§ EXERCISE REQUIREMENTS: Keep every line of the data below that has the string "interface" and present those lines.

§ INPUT FOR THIS TASK:

Relaxed structures: Fd-3m C(100) on Pm-3m SrTiO3(100)

5 cells of C(100) on 2 of SrTiO3(100), with [031] along [011]; the film is strained by −1.9% and −1.9% in the plane and +0.5% along its normal. The learned potential PET-MAD placed the film on the substrate, for up to three pairs of terminations. DFT then relaxed up to 6 Å on each side of the interface, with the rest of the substrate held and the rest of the film rigid, and the same atoms of each slab alone.

The interface (C80H10O30Sr10Ti10), relaxed in r2SCAN+rVV10:
140
Lattice="3.902 3.902 0 -3.902 3.902 0 0 0 48" pbc="T T F"
O 1.948 1.948 7.118
O 1.948 5.85 7.118
Sr -3.898 3.904 7.326
Sr 0.004 3.904 7.326
Ti -1.95 1.952 9.018
Ti 1.952 1.952 9.018
O -0.001 1.949 9.064
O -1.952 3.9 9.063
O 1.95 3.9 9.063
O -0.001 5.851 9.064
O 1.95 1.949 11.029
O 1.95 5.851 11.029
Sr -3.9 3.903 11.072
Sr 0.002 3.903 11.072
Ti -1.951 1.951 12.965
O 0 1.951 12.965
Ti 1.951 1.951 12.965
O -1.951 3.902 12.965
O 1.951 3.902 12.965
O 0 5.853 12.965
Sr 0 0 14.916
O -1.951 1.951 14.916
O 1.951 1.951 14.916
Sr 0 3.902 14.916
Ti -1.951 1.951 16.867
O 0 1.951 16.867
Ti 1.951 1.951 16.867
O -1.951 3.902 16.867
O 1.951 3.902 16.867
O 0 5.853 16.867
Sr 0 0 18.817
O -1.951 1.951 18.817
O 1.951 1.951 18.817
Sr 0 3.902 18.817
Ti -1.934 1.977 20.722
O -0.006 1.956 20.666
O -1.945 3.894 20.674
Ti 1.921 1.936 20.84
O 1.955 3.92 20.864
O 0.019 5.866 20.873
Sr -0.015 3.917 22.602
Sr -0.01 0.012 22.685
O 1.757 1.758 22.705
O -1.688 2.16 22.762
O 0.012 5.857 24.221
O 1.751 3.845 24.336
Ti 1.861 5.671 24.559
Ti -1.704 5.913 24.864
O -1.851 3.81 25.162
O -0.133 1.518 25.268
C -1.712 4.466 26.406
C -0.294 0.839 26.515
C 3.067 3.148 26.527
C 1.237 5.485 26.649
C 0.783 4.13 26.777
C -0.582 4.028 27.313
C -2.907 4.694 27.318
C -1.345 1.543 27.394
C 1.807 3.254 27.373
C 0.196 6.326 27.386
C 1.367 2.029 28.207
C -0.941 2.793 28.197
C -3.245 3.557 28.283
C -0.238 5.19 28.317
C 2.196 4.367 28.386
C 0.215 2.416 29.124
C -2.101 3.187 29.156
C 3.365 3.956 29.205
C 0.985 4.769 29.202
C -1.382 5.542 29.175
C -0.164 1.246 30.062
C 0.599 3.582 30.06
C -1.737 4.361 30.063
C 1.393 5.931 30.074
C -0.956 6.701 30.08
C -1.343 1.633 30.961
C 1.778 3.194 30.961
C -0.563 3.974 30.961
C -2.904 4.755 30.961
C 0.217 6.315 30.961
C 1.388 2.023 31.855
C -0.953 2.804 31.855
C -3.294 3.584 31.855
C 2.168 4.364 31.855
C -0.173 5.145 31.855
C 0.217 2.413 32.749
C -2.124 3.194 32.749
C 3.339 3.974 32.749
C 0.998 4.755 32.749
C -1.343 5.535 32.749
C -0.173 1.243 33.642
C 0.608 3.584 33.642
C -1.734 4.364 33.642
C 1.388 5.925 33.642
C -0.953 6.705 33.642
C -1.343 1.633 34.536
C 1.778 3.194 34.536
C -0.563 3.974 34.536
C -2.904 4.755 34.536
C 0.217 6.315 34.536
C 1.388 2.023 35.43
C -0.953 2.804 35.43
C -3.294 3.584 35.43
C 2.168 4.364 35.43
C -0.173 5.145 35.43
C 0.217 2.413 36.32
C -2.124 3.193 36.32
C 3.339 3.974 36.32
C 0.998 4.754 36.32
C -1.344 5.534 36.32
C -0.172 1.242 37.212
C 0.608 3.583 37.212
C -1.733 4.364 37.212
C 1.388 5.924 37.212
C -0.953 6.705 37.212
C -1.343 1.63 38.099
C 1.778 3.191 38.099
C -0.563 3.971 38.099
C -2.904 4.752 38.099
C 0.217 6.312 38.099
C 1.388 2.019 39.001
C -0.953 2.799 39.001
C -3.295 3.579 39.001
C 2.168 4.36 39.001
C -0.173 5.14 39.001
C 0.265 2.551 39.84
C -2.076 3.332 39.84
C 3.386 4.112 39.84
C 1.045 4.892 39.84
C -1.296 5.673 39.84
H -0.199 1.168 40.08
H 0.582 3.509 40.08
H -1.76 4.29 40.08
H 1.362 5.851 40.08
H -0.979 6.631 40.08
H 0.153 2.2 40.868
H -2.188 2.98 40.868
H 3.275 3.761 40.868
H 0.933 4.541 40.868
H -1.408 5.322 40.868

§ EXERCISE RESPONSE:
5 cells of C(100) on 2 of SrTiO3(100), with [031] along [011]; the film is strained by −1.9% and −1.9% in the plane and +0.5% along its normal. The learned potential PET-MAD placed the film on the substrate, for up to three pairs of terminations. DFT then relaxed up to 6 Å on each side of the interface, with the rest of the substrate held and the rest of the film rigid, and the same atoms of each slab alone.
The interface (C80H10O30Sr10Ti10), relaxed in r2SCAN+rVV10:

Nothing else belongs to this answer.